WORK TO BE COMPLETED -> Only a number is wanted: how many lines of the entries include the string "lowered"?
*** DATASET RECORDS ***
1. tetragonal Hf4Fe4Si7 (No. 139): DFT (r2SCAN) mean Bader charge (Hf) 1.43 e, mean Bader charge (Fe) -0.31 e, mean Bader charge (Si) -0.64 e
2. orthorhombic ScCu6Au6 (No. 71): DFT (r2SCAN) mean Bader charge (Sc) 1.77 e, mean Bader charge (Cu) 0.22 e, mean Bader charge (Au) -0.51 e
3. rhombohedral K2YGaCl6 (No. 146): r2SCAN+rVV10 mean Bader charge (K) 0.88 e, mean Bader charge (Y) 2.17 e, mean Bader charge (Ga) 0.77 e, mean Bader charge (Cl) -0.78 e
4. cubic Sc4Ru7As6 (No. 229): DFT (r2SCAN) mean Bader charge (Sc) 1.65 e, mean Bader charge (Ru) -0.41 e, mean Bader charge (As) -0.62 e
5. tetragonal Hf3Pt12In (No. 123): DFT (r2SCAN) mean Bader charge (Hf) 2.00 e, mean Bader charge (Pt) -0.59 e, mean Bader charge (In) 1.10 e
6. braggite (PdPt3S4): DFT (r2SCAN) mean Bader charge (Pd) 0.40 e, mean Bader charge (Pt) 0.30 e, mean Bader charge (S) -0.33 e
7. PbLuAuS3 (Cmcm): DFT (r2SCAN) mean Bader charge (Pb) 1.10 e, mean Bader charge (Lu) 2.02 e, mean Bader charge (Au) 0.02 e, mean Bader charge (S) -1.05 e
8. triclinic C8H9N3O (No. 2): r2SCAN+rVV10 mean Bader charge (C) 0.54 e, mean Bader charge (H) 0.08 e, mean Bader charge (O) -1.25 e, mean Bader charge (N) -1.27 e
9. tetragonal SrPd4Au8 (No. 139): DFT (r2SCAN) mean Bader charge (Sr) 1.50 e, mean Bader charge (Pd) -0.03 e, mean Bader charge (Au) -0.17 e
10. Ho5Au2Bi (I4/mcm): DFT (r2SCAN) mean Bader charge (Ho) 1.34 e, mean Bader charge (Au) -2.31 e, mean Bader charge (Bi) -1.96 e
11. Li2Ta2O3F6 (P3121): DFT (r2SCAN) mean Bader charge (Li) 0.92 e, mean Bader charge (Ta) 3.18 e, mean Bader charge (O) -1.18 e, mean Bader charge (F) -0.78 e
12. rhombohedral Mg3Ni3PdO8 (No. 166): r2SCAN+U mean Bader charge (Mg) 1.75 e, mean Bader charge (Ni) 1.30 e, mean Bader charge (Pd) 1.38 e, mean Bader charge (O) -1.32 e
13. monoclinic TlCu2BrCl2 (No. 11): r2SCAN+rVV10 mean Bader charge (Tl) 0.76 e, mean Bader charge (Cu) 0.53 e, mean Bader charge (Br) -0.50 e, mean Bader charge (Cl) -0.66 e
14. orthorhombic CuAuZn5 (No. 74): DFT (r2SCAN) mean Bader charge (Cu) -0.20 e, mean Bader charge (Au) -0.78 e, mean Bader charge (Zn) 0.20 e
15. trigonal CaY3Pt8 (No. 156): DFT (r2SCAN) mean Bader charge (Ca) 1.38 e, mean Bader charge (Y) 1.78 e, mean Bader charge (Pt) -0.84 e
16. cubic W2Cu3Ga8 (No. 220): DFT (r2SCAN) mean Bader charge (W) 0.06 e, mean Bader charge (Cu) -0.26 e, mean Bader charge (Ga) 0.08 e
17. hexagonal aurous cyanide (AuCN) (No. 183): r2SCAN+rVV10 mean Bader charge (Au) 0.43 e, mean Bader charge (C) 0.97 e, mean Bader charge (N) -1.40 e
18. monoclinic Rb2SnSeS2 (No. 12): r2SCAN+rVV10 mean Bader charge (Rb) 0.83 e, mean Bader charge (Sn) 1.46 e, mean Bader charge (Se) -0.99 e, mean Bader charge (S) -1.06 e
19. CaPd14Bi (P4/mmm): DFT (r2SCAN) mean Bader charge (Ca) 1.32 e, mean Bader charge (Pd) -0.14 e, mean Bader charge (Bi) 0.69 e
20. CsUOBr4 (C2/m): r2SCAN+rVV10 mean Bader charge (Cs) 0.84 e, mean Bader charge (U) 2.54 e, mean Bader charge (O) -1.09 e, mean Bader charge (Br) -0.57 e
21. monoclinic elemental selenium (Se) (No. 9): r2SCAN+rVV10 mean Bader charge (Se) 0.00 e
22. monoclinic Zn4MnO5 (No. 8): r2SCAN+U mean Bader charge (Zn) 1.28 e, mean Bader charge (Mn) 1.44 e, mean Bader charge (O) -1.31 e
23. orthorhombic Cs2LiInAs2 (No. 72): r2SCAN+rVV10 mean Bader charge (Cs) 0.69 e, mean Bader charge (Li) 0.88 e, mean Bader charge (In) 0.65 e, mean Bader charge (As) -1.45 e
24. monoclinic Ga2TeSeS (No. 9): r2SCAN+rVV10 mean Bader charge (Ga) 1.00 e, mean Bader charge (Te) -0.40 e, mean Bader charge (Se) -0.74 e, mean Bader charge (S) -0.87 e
*** End of DATASET RECORDS ***
*** DATASET RECORDS ***
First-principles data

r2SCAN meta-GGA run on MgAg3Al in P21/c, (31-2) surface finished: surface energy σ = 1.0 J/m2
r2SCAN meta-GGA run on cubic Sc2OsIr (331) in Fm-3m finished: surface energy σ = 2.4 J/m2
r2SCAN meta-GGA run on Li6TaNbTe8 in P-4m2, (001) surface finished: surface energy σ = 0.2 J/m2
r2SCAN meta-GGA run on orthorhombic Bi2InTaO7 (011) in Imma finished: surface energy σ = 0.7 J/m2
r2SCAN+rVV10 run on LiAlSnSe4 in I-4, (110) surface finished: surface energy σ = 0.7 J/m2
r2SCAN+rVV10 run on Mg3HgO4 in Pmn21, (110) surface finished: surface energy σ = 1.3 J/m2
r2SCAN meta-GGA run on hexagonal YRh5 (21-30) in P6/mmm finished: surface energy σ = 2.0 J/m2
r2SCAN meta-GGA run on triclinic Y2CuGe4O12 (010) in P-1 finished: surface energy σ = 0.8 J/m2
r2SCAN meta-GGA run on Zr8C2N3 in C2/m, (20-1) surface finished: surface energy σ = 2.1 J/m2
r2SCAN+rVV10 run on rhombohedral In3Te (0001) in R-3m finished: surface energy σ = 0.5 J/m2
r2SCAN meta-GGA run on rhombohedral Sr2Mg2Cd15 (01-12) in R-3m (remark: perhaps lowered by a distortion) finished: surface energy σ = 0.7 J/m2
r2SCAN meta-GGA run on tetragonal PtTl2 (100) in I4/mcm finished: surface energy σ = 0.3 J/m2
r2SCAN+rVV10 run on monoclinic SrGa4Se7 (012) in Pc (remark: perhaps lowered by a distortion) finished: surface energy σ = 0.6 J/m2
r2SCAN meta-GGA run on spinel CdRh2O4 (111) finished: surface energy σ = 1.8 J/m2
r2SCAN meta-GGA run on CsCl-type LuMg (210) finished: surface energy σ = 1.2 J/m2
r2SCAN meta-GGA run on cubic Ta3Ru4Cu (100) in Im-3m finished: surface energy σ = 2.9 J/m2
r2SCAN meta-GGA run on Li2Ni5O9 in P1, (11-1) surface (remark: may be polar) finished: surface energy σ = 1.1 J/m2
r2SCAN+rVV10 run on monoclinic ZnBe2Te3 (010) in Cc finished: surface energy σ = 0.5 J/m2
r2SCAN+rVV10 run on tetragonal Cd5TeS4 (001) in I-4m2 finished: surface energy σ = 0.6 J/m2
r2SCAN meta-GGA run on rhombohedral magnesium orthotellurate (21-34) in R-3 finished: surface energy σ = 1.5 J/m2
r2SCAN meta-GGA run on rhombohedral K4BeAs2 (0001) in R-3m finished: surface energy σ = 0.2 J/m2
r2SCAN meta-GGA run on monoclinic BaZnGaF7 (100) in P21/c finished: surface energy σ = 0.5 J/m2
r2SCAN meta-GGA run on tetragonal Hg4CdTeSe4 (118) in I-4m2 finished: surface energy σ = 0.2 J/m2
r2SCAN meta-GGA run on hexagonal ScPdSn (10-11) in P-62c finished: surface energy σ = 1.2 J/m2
*** End of DATASET RECORDS ***
*** DATASET RECORDS ***
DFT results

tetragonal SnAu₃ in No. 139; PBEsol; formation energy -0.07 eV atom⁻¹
*** End of DATASET RECORDS ***
SOLUTION BELOW -> 2